INSTRUCTIONS TO FOLLOW
Starting at the line that holds "1.029 states/eV per atom |" and stopping at the line that holds "atom 1.894 μB |", restate the records below word for word, with both of those lines included.

Saved data entries

++++++++++

Calculated properties

At the optB88-vdW//rev-vdW-DF2 level, Ti(C2H5)F3* dissociation to Ti(C2H4)F3* + H* on the (110) face of the γ phase of TiAl, Al-terminated (remark: the same calculation in rev-vdW-DF2 missed its lab check; the barrier may be too low, as DFT didn't follow the whole path) shows an E_a from the adsorbed reactant of 0.74 eV. According to optB88-vdW//rev-vdW-DF2, MoO(NH2)(OH)* decomposition to MoO2(NH2)* + H* over Mo/N-terminated β-Mo2N(001) (remark: the same calculation in rev-vdW-DF2 missed its lab check) has an E_a from the adsorbed reactant of 0.96 eV. According to rev-vdW-DF2, the reaction CH3NH* → CH3* + NH* on Cu(111) (remark: this method missed its lab check) has an E_a from the adsorbed reactant of 1.66 eV. According to rev-vdW-DF2, the reaction CHCHO* → C2H2* + O* on Co(0001) (remark: this method missed its lab check) has an E_a from the adsorbed reactant of 0.69 eV. According to optB88-vdW//rev-vdW-DF2, the reaction Ti(CH3CH(CH3)O)3(NH)* → Ti(CH3CH(CH3)O)3N* + H* on N/Ti-terminated TiN(100) (remark: the same calculation in rev-vdW-DF2 missed its lab check) has an E_a from the adsorbed reactant of 1.55 eV. According to r2SCAN+rVV10//rev-vdW-DF2, CH3CH* → CH2CH* + H* on Ni/Si-terminated NiSi(111) (remark: the same calculation in rev-vdW-DF2 missed its lab check) has an E_a from the adsorbed reactant of 1.27 eV. According to RPBE//rev-vdW-DF2, the reaction Rh(CH2CHCHCH2)(Cp)* → Rh(cyclo[CCHCHCHCH])(CH2CHCHCH2)* + H* on Rh(111) has an E_a from the adsorbed reactant of 0.69 eV and a transition-state energy referenced to the vapor-phase reactant of 0.12 eV. According to rev-vdW-DF2, CH3CH2C* -> CH3CHC* + H* on δ-Ni2Si(100) with Ni termination, in the b < a < c setting (remark: this method missed its lab check) has an E_a from the adsorbed reactant of 0.38 eV. According to rev-vdW-DF2, the reaction cyclo[CH(SiI2)CHCHCHCH]* → cyclo[CH(SiI)CHCHCHCH]* + I* on Si-terminated MnP-type RhSi(011) (axes b < a < c) (remark: this method missed its lab check) has an E_a from the adsorbed reactant of 0.22 eV. According to RPBE//rev-vdW-DF2, C2H5(ads) → CH3CH(ads) + H(ads) on Si-terminated TaSi2(10-12) has an E_a from the adsorbed reactant of 0.81 eV. At the RPBE//rev-vdW-DF2 level, MoO2Br2(ads) → MoOBr2(ads) + O(ads) on Mo(110) at an O precoverage of 10.7 nm⁻² (1.12 nm² surface supercell) (remark: the layer rearranges into a higher form than its reference, and a lower one may exist; it may split as it lands; the layer has a lower arrangement that the search missed; the saddle has no imaginary mode on a rigid slab; an earlier saddle may be higher) shows an E_a from the adsorbed reactant of 0.93 eV. According to optB88-vdW//rev-vdW-DF2, HN(CH3)2* → N(CH3)2* + H* on Al/Ni-terminated NiAl(110) (remark: the same calculation in rev-vdW-DF2 missed its lab check) has an E_a from the adsorbed reactant of 1.06 eV and a transition-state energy referenced to the vapor-phase reactant of -0.10 eV. According to r2SCAN+rVV10//rev-vdW-DF2, the splitting of SiCl3OCH(CH3)2* into CH3CH(CH3)O* and SiCl3* on the C54-TiSi2(111) surface with silicon as the outermost layer (remark: the same calculation in rev-vdW-DF2 missed its lab check; only an estimate, as no saddle converged) has an E_a from the adsorbed reactant of 1.46 eV and a transition-state energy referenced to the vapor-phase reactant of 0.87 eV. At the RPBE//rev-vdW-DF2 level, the bond scission of adsorbed NH2NH that gives NHNH* and H* on iridium (211) shows an E_a from the adsorbed reactant of 0.70 eV. At the RPBE//rev-vdW-DF2 level, Ru(CO)2* dissociation to Ru(CO)* + CO* on CO-precovered Ru(0001) (7.9 CO nm⁻²) (1.02 nm² surface supercell) (remark: an adsorbed state may be short-lived; the barrier may be too high, as the path starts above the reactants' lowest state) shows an E_a from the adsorbed reactant of 1.34 eV and an E_a of the reverse step, with the products adsorbed apart as the reference of 0.42 eV. According to r2SCAN+rVV10//rev-vdW-DF2, the reaction HCO* → CH* + O* on Co/Si-terminated CoSi(100) precovered with 13.7 Si per nm² (1.17 nm² cell) (remark: the same calculation in rev-vdW-DF2 missed its lab check on clean surfaces' barriers; the surface itself rearranges; the barrier may be far too high, as the path may not begin at the reactant's lowest pose; the slab's lower magnetic state isn't used) has an E_a from the adsorbed reactant of 1.34 eV.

| crystal | space group | system | theory | remark | result |
|---|---|---|---|---|---|
| monoclinic Ba$_{6}$Ag$_{5}$Ga | C2/m, monoclinic | neutral V$_\text{Ag}$ (site 3 of 3), 24-atom cell | GGA-PBEsol | - | density of states within about 0.4 eV of the Fermi level 0.812 states/eV per atom |
| monoclinic Zr$_{3}$CoSi$_{3}$ | C2/m, monoclinic | neutral V$_\text{Zr}$ (8-fold site), 42-atom cell | r²SCAN | - | density of states within about 0.4 eV of the Fermi level 0.533 states/eV per atom |
| hexagonal Cu$_{6}$ZnAl | P$\bar{6}$m2, hexagonal | - | BEEF-vdW | - | density of states within about 0.4 eV of the Fermi level 0.289 states/eV per atom |
| tetragonal YSc$_{4}$Pd$_{5}$ | P4/mmm, tetragonal | Au$_\text{Pd}$ (site 2 of 3), 1 in 20 | GGA-PBEsol | - | density of states within about 0.4 eV of the Fermi level 0.689 states/eV per atom |
| trigonal Sn$_{7}$Ge$_{4}$Si | P3m1, trigonal | neutral V$_\text{Ge}$ (site 3 of 4), 36-atom cell | HSE | - | density of states within about 0.4 eV of the Fermi level 0.185 states/eV per atom |
| orthorhombic BaMg$_{5}$Al$_{2}$ | Immm, orthorhombic | Zn$_\text{Al}$, 1 in 16 | r²SCAN | - | density of states within about 0.4 eV of the Fermi level 0.402 states/eV per atom |
| tetragonal Pt | I4/mmm, tetragonal | Au$_\text{Pt}$, 1 in 32 | r²SCAN+SOC | - | density of states within about 0.4 eV of the Fermi level 1.029 states/eV per atom |
| monoclinic VSn$_{3}$SSe$_{7}$ | Cm, monoclinic | - | r²SCAN+D3(BJ) | - | density of states within about 0.4 eV of the Fermi level 0.303 states/eV per atom; spin polarisation near the Fermi level 46.23 %; largest spin moment on one atom 1.331 μB |
| cubic Laves phase TaCr$_{2}$ | - | Ru$_\text{Cr}$, 1 in 16 | r²SCAN-L | - | density of states within about 0.4 eV of the Fermi level 1.119 states/eV per atom |
| cubic Hf$_{2}$AgS$_{4}$ | Fd$\bar{3}$m, cubic | - | r²SCAN+SOC | - | density of states within about 0.4 eV of the Fermi level 0.375 states/eV per atom |
| orthorhombic CsUCuSe$_{3}$ | Cmcm, orthorhombic | neutral Cu$_\text{U}$, 36-atom cell | HSE | - | density of states within about 0.4 eV of the Fermi level 0.032 states/eV per atom; spin polarisation near the Fermi level 82.89 %; net spin moment of the cell 7 μB; largest spin moment on one atom 1.894 μB |
| triclinic Y$_{2}$Mg$_{3}$SiGe | P$\bar{1}$, triclinic | - | r²SCAN | - | density of states within about 0.4 eV of the Fermi level 0.455 states/eV per atom; energy of mixing from Y2Mg3Si2 and Y2Mg3Ge2 in the C2/m structure 2.588 meV/atom |
| trigonal Mg$_{3}$TiZn$_{8}$ | P3m1, trigonal | - | MS1 | - | density of states within about 0.4 eV of the Fermi level 0.461 states/eV per atom |
| monoclinic CaCoGa$_{4}$ | P2$_{1}$/m, monoclinic | neutral Ca$_\text{i}$, 24-atom cell | HISS | - | density of states within about 0.4 eV of the Fermi level 0.281 states/eV per atom |
| triclinic YMgZn$_{11}$ | P1, triclinic | far pair | HSE | - | density of states within about 0.4 eV of the Fermi level 0.197 states/eV per atom |
| trigonal Pt$_{2}$NiCu$_{9}$ | P$\bar{3}$m1, trigonal | Fe$_\text{Pt}$, 1 in 6 | HSE | - | density of states within about 0.4 eV of the Fermi level 0.261 states/eV per atom; spin polarisation near the Fermi level -12.30 %; net spin moment of the cell 4.318 μB; largest spin moment on one atom 3.580 μB |
| rhombohedral ScSnO$_{2}$ | R$\bar{3}$m, rhombohedral | neutral V$_\text{Sn}$, 28-atom cell | GAM | - | density of states within about 0.4 eV of the Fermi level 0.101 states/eV per atom |
| rhombohedral Ca$_{2}$Ni$_{6}$GeC | R$\bar{3}$m, rhombohedral | Co$_\text{Ni}$, 1 in 24 | GGA-PBEsol | - | density of states within about 0.4 eV of the Fermi level 0.525 states/eV per atom |
| monoclinic Pt$_{2}$NiCu$_{3}$ | C2/m, monoclinic | Fe$_\text{Pt}$, 1 in 12 | r²SCAN | doubtful | density of states within about 0.4 eV of the Fermi level 0.647 states/eV per atom |
| tetragonal La$_{2}$Pd$_{3}$Zn$_{4}$Al | P$\bar{4}$m2, tetragonal | neutral La$_\text{Pd}$ (8-fold site), 30-atom cell | r²SCAN | - | density of states within about 0.4 eV of the Fermi level 0.545 states/eV per atom |
| tetragonal Ca$_{2}$CoSn$_{8}$ | P4/mmm, tetragonal | - | r²SCAN | - | density of states within about 0.4 eV of the Fermi level 0.414 states/eV per atom |
| hexagonal Zr$_{2}$BTe | P6$_{3}$/mmc, hexagonal | neutral V$_\text{B}$, 32-atom cell | HSE | - | density of states within about 0.4 eV of the Fermi level 0.339 states/eV per atom |
| tetragonal In$_{5}$Se$_{8}$ | I$\bar{4}$m2, tetragonal | - | optB88-vdW | doubtful: the cells may differ in a second way, such as a distortion that only some of them made, so their differences needn't come from the stated change | density of states within about 0.4 eV of the Fermi level 0.645 states/eV per atom |
| hexagonal LaCu$_{2}$Ga$_{3}$ | P6/mmm, hexagonal | neutral Cu$_\text{i}$, 36-atom cell | optPBE-vdW | - | density of states within about 0.4 eV of the Fermi level 0.341 states/eV per atom |
| tetragonal Pd$_{2}$Au | I4/mmm, tetragonal | Ga$_\text{Au}$, 1 in 9 | r²SCAN+SOC | - | density of states within about 0.4 eV of the Fermi level 1.002 states/eV per atom |
| tetragonal Ni$_{2}$B | I4/mcm, tetragonal | Te$_\text{B}$, 1 in 8 | DFT-LDA | - | density of states within about 0.4 eV of the Fermi level 0.606 states/eV per atom |
| tetragonal BaAuZn$_{2}$Ga | I4mm, tetragonal | Hf$_\text{Ba}$, 1 in 5 | HSE | - | density of states within about 0.4 eV of the Fermi level 0.385 states/eV per atom |
| MgZn2-type ScTc$_{2}$ | - | - | GGA-PBEsol | - | density of states within about 0.4 eV of the Fermi level 0.914 states/eV per atom |
| alpha′-Ag3In | Pm-3m | Ge substituting for Ag, 1 in 24 | GGA-PBEsol | - | density of states within about 0.4 eV of the Fermi level 0.299 states/eV per atom |
| rhombohedral Mn$_{3}$FeSi$_{4}$ | R3, rhombohedral | - | HSE | - | density of states within about 0.4 eV of the Fermi level 0.284 states/eV per atom; spin polarisation near the Fermi level -21.59 %; largest spin moment on one atom 2.985 μB |
| tetragonal Pt$_{2}$Ni$_{3}$Al$_{5}$ | P4/mmm, tetragonal | neutral Pt$_\text{Al}$ (site 3 of 3), 40-atom cell | r²SCAN+rVV10 | - | density of states within about 0.4 eV of the Fermi level 0.423 states/eV per atom |
| β-Mn-type Mo$_{3}$Al$_{2}$C | - | P$_\text{C}$, 1 in 4 | DFT-LDA | - | density of states within about 0.4 eV of the Fermi level 0.684 states/eV per atom |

++++++++++

EXPECTED OUTPUT
| tetragonal Pt | I4/mmm, tetragonal | Au$_\text{Pt}$, 1 in 32 | r²SCAN+SOC | - | density of states within about 0.4 eV of the Fermi level 1.029 states/eV per atom |
| monoclinic VSn$_{3}$SSe$_{7}$ | Cm, monoclinic | - | r²SCAN+D3(BJ) | - | density of states within about 0.4 eV of the Fermi level 0.303 states/eV per atom; spin polarisation near the Fermi level 46.23 %; largest spin moment on one atom 1.331 μB |
| cubic Laves phase TaCr$_{2}$ | - | Ru$_\text{Cr}$, 1 in 16 | r²SCAN-L | - | density of states within about 0.4 eV of the Fermi level 1.119 states/eV per atom |
| cubic Hf$_{2}$AgS$_{4}$ | Fd$\bar{3}$m, cubic | - | r²SCAN+SOC | - | density of states within about 0.4 eV of the Fermi level 0.375 states/eV per atom |
| orthorhombic CsUCuSe$_{3}$ | Cmcm, orthorhombic | neutral Cu$_\text{U}$, 36-atom cell | HSE | - | density of states within about 0.4 eV of the Fermi level 0.032 states/eV per atom; spin polarisation near the Fermi level 82.89 %; net spin moment of the cell 7 μB; largest spin moment on one atom 1.894 μB |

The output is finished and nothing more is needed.